YOUR INSTRUCTIONS:
Scan the records for lines with the string "volume". Say how many there are, and add nothing.

SOURCE DATA:
☆ ☆ ☆ ☆
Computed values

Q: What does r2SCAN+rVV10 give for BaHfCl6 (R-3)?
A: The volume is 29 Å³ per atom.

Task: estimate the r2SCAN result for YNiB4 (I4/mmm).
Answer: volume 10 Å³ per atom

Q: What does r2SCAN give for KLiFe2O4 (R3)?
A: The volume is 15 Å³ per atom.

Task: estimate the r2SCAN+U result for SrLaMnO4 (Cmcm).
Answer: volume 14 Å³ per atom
☆ ☆ ☆ ☆
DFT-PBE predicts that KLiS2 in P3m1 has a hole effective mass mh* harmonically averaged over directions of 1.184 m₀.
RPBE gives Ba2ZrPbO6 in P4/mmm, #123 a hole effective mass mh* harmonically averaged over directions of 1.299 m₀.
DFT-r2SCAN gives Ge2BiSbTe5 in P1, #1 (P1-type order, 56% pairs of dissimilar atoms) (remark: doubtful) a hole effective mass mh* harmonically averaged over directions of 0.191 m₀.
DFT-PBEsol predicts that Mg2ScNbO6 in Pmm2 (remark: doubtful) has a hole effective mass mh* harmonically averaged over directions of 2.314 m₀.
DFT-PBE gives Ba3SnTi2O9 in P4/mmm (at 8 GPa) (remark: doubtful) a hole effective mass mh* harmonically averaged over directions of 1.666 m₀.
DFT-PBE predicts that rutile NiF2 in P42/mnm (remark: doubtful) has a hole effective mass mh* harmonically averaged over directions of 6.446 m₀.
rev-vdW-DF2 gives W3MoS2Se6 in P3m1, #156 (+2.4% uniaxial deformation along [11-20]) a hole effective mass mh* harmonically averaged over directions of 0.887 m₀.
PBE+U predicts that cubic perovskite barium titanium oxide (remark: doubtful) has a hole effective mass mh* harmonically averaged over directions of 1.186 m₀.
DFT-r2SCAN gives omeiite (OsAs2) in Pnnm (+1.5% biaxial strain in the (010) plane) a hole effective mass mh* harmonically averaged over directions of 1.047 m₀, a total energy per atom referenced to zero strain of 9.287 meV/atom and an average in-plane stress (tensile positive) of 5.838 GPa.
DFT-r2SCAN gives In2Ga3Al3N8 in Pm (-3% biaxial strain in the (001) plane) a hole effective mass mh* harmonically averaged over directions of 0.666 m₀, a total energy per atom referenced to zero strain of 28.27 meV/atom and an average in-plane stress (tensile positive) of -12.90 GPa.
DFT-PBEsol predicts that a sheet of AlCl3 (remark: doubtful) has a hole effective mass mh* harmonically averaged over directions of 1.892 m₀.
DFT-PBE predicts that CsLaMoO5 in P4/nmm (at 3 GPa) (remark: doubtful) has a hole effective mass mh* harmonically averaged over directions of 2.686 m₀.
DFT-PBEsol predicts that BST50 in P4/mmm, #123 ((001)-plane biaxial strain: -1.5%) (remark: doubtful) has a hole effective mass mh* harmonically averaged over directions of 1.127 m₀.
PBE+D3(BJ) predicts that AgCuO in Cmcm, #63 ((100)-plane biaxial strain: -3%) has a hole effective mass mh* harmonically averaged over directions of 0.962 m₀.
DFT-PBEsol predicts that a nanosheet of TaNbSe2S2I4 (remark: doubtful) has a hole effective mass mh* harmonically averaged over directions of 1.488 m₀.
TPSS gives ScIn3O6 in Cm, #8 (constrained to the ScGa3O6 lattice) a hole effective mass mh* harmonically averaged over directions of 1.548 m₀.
☆ ☆ ☆ ☆
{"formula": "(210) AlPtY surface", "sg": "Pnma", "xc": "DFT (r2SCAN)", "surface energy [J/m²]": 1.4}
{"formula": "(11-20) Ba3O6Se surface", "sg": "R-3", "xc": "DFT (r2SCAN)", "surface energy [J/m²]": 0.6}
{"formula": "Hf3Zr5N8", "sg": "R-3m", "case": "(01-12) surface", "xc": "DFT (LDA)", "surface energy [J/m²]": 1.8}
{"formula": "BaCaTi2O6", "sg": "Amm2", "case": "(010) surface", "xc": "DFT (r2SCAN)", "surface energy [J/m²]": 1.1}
☆ ☆ ☆ ☆
SOLUTION BELOW:
4